• _Problem details_
A word-for-word restatement of the data is what is needed.

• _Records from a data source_
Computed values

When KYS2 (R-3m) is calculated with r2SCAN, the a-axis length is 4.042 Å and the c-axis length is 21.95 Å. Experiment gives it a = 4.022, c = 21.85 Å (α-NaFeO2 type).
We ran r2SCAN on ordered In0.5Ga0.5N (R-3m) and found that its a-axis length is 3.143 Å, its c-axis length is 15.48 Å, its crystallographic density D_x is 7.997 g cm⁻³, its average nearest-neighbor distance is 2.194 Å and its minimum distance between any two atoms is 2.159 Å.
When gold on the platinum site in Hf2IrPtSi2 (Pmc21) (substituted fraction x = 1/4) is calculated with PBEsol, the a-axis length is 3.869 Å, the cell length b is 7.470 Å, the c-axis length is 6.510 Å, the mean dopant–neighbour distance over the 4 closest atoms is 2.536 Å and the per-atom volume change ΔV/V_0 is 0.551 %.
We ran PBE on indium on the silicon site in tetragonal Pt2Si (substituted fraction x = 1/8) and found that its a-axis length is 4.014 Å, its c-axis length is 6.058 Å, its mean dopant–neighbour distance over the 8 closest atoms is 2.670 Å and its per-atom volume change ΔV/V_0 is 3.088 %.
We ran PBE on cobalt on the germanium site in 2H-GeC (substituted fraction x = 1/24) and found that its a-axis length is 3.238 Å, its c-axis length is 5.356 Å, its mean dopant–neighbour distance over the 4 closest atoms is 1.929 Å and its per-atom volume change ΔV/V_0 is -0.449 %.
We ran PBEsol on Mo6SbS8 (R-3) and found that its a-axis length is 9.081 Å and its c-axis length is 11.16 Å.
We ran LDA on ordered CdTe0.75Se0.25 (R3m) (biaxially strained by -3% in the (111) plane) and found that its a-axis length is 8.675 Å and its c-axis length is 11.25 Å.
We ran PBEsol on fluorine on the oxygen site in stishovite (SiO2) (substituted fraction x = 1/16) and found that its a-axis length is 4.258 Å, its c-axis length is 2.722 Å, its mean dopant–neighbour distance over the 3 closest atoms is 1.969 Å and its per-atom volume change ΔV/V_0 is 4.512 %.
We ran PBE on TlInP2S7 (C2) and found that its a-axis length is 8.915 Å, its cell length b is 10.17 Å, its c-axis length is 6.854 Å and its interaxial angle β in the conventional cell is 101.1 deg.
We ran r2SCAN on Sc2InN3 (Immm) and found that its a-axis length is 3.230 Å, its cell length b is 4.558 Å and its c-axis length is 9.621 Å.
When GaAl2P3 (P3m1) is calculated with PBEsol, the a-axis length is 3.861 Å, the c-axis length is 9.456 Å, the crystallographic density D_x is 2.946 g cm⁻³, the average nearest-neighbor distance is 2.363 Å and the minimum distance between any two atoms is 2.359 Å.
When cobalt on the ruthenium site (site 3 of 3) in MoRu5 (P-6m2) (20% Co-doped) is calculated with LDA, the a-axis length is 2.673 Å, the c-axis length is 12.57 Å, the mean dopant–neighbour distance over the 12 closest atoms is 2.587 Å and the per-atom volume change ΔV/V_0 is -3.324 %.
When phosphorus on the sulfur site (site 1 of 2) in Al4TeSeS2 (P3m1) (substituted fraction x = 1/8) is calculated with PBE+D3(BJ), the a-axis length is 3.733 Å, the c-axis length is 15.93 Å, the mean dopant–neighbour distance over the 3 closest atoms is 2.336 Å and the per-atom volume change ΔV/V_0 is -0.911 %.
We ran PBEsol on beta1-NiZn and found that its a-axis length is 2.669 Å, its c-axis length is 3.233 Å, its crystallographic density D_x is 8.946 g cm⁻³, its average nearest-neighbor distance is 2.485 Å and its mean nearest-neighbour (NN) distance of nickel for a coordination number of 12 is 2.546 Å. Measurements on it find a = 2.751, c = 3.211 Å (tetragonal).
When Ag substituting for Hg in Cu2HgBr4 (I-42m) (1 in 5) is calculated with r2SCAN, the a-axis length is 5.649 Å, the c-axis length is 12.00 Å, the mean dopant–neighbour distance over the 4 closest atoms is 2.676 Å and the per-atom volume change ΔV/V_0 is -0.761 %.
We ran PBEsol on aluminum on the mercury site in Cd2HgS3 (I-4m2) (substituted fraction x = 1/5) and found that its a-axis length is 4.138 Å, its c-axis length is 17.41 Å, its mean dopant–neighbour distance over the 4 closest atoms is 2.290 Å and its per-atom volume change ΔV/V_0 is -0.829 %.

• _Answer for the task_
Computed values

When KYS2 (R-3m) is calculated with r2SCAN, the a-axis length is 4.042 Å and the c-axis length is 21.95 Å. Experiment gives it a = 4.022, c = 21.85 Å (α-NaFeO2 type).
We ran r2SCAN on ordered In0.5Ga0.5N (R-3m) and found that its a-axis length is 3.143 Å, its c-axis length is 15.48 Å, its crystallographic density D_x is 7.997 g cm⁻³, its average nearest-neighbor distance is 2.194 Å and its minimum distance between any two atoms is 2.159 Å.
When gold on the platinum site in Hf2IrPtSi2 (Pmc21) (substituted fraction x = 1/4) is calculated with PBEsol, the a-axis length is 3.869 Å, the cell length b is 7.470 Å, the c-axis length is 6.510 Å, the mean dopant–neighbour distance over the 4 closest atoms is 2.536 Å and the per-atom volume change ΔV/V_0 is 0.551 %.
We ran PBE on indium on the silicon site in tetragonal Pt2Si (substituted fraction x = 1/8) and found that its a-axis length is 4.014 Å, its c-axis length is 6.058 Å, its mean dopant–neighbour distance over the 8 closest atoms is 2.670 Å and its per-atom volume change ΔV/V_0 is 3.088 %.
We ran PBE on cobalt on the germanium site in 2H-GeC (substituted fraction x = 1/24) and found that its a-axis length is 3.238 Å, its c-axis length is 5.356 Å, its mean dopant–neighbour distance over the 4 closest atoms is 1.929 Å and its per-atom volume change ΔV/V_0 is -0.449 %.
We ran PBEsol on Mo6SbS8 (R-3) and found that its a-axis length is 9.081 Å and its c-axis length is 11.16 Å.
We ran LDA on ordered CdTe0.75Se0.25 (R3m) (biaxially strained by -3% in the (111) plane) and found that its a-axis length is 8.675 Å and its c-axis length is 11.25 Å.
We ran PBEsol on fluorine on the oxygen site in stishovite (SiO2) (substituted fraction x = 1/16) and found that its a-axis length is 4.258 Å, its c-axis length is 2.722 Å, its mean dopant–neighbour distance over the 3 closest atoms is 1.969 Å and its per-atom volume change ΔV/V_0 is 4.512 %.
We ran PBE on TlInP2S7 (C2) and found that its a-axis length is 8.915 Å, its cell length b is 10.17 Å, its c-axis length is 6.854 Å and its interaxial angle β in the conventional cell is 101.1 deg.
We ran r2SCAN on Sc2InN3 (Immm) and found that its a-axis length is 3.230 Å, its cell length b is 4.558 Å and its c-axis length is 9.621 Å.
When GaAl2P3 (P3m1) is calculated with PBEsol, the a-axis length is 3.861 Å, the c-axis length is 9.456 Å, the crystallographic density D_x is 2.946 g cm⁻³, the average nearest-neighbor distance is 2.363 Å and the minimum distance between any two atoms is 2.359 Å.
When cobalt on the ruthenium site (site 3 of 3) in MoRu5 (P-6m2) (20% Co-doped) is calculated with LDA, the a-axis length is 2.673 Å, the c-axis length is 12.57 Å, the mean dopant–neighbour distance over the 12 closest atoms is 2.587 Å and the per-atom volume change ΔV/V_0 is -3.324 %.
When phosphorus on the sulfur site (site 1 of 2) in Al4TeSeS2 (P3m1) (substituted fraction x = 1/8) is calculated with PBE+D3(BJ), the a-axis length is 3.733 Å, the c-axis length is 15.93 Å, the mean dopant–neighbour distance over the 3 closest atoms is 2.336 Å and the per-atom volume change ΔV/V_0 is -0.911 %.
We ran PBEsol on beta1-NiZn and found that its a-axis length is 2.669 Å, its c-axis length is 3.233 Å, its crystallographic density D_x is 8.946 g cm⁻³, its average nearest-neighbor distance is 2.485 Å and its mean nearest-neighbour (NN) distance of nickel for a coordination number of 12 is 2.546 Å. Measurements on it find a = 2.751, c = 3.211 Å (tetragonal).
When Ag substituting for Hg in Cu2HgBr4 (I-42m) (1 in 5) is calculated with r2SCAN, the a-axis length is 5.649 Å, the c-axis length is 12.00 Å, the mean dopant–neighbour distance over the 4 closest atoms is 2.676 Å and the per-atom volume change ΔV/V_0 is -0.761 %.
We ran PBEsol on aluminum on the mercury site in Cd2HgS3 (I-4m2) (substituted fraction x = 1/5) and found that its a-axis length is 4.138 Å, its c-axis length is 17.41 Å, its mean dopant–neighbour distance over the 4 closest atoms is 2.290 Å and its per-atom volume change ΔV/V_0 is -0.829 %.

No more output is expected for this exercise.